# YOUR GOAL
For this exercise, reproduce the entries below exactly, but only from the line containing "aqueous conversion of" through the line containing "isolated W adatom", both included.

Dataset excerpts:
###

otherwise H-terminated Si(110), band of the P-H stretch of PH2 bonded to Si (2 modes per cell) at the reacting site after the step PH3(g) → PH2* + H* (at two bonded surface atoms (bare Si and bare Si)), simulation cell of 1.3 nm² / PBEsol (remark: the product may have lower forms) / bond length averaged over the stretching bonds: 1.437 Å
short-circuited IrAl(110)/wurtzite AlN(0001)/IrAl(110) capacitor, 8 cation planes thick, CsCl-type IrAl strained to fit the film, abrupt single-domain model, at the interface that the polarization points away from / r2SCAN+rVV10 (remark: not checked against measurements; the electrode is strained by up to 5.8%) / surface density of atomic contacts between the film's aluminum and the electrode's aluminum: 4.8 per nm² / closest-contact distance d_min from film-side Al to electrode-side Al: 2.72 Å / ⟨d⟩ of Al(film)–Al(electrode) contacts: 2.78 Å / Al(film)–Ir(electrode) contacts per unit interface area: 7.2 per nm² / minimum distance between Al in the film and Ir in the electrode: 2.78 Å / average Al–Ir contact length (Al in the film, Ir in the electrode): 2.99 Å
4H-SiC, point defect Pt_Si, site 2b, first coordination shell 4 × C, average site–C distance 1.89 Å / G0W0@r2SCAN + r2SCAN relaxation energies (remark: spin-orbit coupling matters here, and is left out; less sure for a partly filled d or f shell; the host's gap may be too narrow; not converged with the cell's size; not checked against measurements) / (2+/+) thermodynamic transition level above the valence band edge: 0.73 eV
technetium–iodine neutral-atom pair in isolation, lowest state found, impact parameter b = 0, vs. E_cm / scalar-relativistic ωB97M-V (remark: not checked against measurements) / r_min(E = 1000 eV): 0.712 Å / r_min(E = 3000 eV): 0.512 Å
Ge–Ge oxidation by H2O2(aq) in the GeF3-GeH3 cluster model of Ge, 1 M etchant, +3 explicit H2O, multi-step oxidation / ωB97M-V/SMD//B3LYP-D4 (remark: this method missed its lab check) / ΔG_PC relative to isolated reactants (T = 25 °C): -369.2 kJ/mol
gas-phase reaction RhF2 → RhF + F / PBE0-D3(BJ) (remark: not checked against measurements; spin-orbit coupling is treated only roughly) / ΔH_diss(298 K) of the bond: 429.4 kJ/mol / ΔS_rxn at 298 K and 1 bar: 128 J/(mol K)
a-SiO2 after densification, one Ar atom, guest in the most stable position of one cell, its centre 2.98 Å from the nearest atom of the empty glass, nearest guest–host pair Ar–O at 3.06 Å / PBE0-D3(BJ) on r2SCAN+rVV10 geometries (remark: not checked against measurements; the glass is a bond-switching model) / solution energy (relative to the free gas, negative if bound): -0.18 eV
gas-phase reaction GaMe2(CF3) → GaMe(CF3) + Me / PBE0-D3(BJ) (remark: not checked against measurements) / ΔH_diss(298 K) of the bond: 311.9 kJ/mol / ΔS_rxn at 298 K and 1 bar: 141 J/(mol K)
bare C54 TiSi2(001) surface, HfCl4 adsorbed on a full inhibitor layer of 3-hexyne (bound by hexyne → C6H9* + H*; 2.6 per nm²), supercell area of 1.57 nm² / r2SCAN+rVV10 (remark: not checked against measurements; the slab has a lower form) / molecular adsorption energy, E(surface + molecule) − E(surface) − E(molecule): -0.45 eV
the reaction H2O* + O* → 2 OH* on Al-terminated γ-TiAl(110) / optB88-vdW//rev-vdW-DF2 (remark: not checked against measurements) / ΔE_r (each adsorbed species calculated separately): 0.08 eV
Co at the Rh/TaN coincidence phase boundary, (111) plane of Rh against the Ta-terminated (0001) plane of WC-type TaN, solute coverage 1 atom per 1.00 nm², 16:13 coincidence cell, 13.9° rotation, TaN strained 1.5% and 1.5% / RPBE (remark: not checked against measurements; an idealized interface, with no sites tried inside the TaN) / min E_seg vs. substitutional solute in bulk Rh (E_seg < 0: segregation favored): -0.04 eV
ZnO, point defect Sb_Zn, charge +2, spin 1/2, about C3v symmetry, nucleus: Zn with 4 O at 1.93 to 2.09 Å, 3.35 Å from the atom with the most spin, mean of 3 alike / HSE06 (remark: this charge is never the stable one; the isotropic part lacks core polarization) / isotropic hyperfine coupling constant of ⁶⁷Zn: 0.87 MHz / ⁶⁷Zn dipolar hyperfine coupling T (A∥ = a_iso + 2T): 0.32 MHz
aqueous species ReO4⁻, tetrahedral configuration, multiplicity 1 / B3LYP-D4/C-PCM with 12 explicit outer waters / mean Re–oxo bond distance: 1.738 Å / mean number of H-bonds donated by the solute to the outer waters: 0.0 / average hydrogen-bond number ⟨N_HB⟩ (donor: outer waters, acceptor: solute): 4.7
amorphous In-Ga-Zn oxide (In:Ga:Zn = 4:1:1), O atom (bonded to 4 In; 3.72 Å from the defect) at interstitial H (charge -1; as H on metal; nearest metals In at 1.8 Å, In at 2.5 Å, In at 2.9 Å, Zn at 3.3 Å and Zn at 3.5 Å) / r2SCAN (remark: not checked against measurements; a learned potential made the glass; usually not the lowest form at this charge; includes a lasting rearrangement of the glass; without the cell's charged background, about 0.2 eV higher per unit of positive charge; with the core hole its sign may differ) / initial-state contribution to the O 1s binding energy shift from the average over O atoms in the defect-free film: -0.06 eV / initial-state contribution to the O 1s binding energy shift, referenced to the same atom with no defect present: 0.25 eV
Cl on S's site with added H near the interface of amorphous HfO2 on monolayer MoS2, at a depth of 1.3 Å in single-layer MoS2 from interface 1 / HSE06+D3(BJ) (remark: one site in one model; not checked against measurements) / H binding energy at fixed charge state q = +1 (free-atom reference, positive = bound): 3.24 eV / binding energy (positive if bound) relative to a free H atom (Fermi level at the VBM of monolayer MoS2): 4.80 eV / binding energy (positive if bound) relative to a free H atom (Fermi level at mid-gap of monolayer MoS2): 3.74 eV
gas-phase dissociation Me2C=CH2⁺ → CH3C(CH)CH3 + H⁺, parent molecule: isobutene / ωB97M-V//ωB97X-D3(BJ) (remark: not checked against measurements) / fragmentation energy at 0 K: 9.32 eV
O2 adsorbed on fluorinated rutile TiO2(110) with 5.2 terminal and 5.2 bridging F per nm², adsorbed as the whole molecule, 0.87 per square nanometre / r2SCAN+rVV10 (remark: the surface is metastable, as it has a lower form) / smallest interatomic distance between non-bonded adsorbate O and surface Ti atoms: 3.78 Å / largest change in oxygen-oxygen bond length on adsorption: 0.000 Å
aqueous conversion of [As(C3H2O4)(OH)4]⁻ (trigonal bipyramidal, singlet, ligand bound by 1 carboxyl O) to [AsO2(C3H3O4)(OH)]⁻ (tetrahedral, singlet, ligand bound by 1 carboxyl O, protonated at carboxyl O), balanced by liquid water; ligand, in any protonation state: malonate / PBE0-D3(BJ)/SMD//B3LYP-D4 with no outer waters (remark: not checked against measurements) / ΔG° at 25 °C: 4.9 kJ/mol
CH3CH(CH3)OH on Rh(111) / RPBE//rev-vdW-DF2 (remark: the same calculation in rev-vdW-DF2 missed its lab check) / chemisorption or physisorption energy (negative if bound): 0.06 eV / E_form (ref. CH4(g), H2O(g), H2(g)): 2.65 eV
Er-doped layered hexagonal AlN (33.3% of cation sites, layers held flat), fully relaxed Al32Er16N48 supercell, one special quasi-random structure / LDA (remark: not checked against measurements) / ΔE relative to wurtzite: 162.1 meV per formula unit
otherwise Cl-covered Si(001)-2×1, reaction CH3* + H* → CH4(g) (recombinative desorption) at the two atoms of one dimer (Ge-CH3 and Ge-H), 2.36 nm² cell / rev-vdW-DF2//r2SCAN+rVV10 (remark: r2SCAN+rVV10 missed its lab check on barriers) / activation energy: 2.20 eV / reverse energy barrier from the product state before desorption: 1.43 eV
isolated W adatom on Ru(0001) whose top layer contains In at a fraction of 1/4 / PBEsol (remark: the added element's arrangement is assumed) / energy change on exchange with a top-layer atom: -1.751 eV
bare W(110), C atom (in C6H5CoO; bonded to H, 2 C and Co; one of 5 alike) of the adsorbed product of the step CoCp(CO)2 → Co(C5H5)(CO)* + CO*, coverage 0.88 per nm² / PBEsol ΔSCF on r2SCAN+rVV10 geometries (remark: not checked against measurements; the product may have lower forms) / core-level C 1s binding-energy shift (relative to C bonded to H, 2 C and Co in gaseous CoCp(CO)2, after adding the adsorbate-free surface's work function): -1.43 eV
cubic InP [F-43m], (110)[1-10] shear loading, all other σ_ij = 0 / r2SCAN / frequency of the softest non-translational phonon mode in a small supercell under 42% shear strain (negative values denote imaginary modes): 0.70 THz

###

# TASK SOLUTION
aqueous conversion of [As(C3H2O4)(OH)4]⁻ (trigonal bipyramidal, singlet, ligand bound by 1 carboxyl O) to [AsO2(C3H3O4)(OH)]⁻ (tetrahedral, singlet, ligand bound by 1 carboxyl O, protonated at carboxyl O), balanced by liquid water; ligand, in any protonation state: malonate / PBE0-D3(BJ)/SMD//B3LYP-D4 with no outer waters (remark: not checked against measurements) / ΔG° at 25 °C: 4.9 kJ/mol
CH3CH(CH3)OH on Rh(111) / RPBE//rev-vdW-DF2 (remark: the same calculation in rev-vdW-DF2 missed its lab check) / chemisorption or physisorption energy (negative if bound): 0.06 eV / E_form (ref. CH4(g), H2O(g), H2(g)): 2.65 eV
Er-doped layered hexagonal AlN (33.3% of cation sites, layers held flat), fully relaxed Al32Er16N48 supercell, one special quasi-random structure / LDA (remark: not checked against measurements) / ΔE relative to wurtzite: 162.1 meV per formula unit
otherwise Cl-covered Si(001)-2×1, reaction CH3* + H* → CH4(g) (recombinative desorption) at the two atoms of one dimer (Ge-CH3 and Ge-H), 2.36 nm² cell / rev-vdW-DF2//r2SCAN+rVV10 (remark: r2SCAN+rVV10 missed its lab check on barriers) / activation energy: 2.20 eV / reverse energy barrier from the product state before desorption: 1.43 eV
isolated W adatom on Ru(0001) whose top layer contains In at a fraction of 1/4 / PBEsol (remark: the added element's arrangement is assumed) / energy change on exchange with a top-layer atom: -1.751 eV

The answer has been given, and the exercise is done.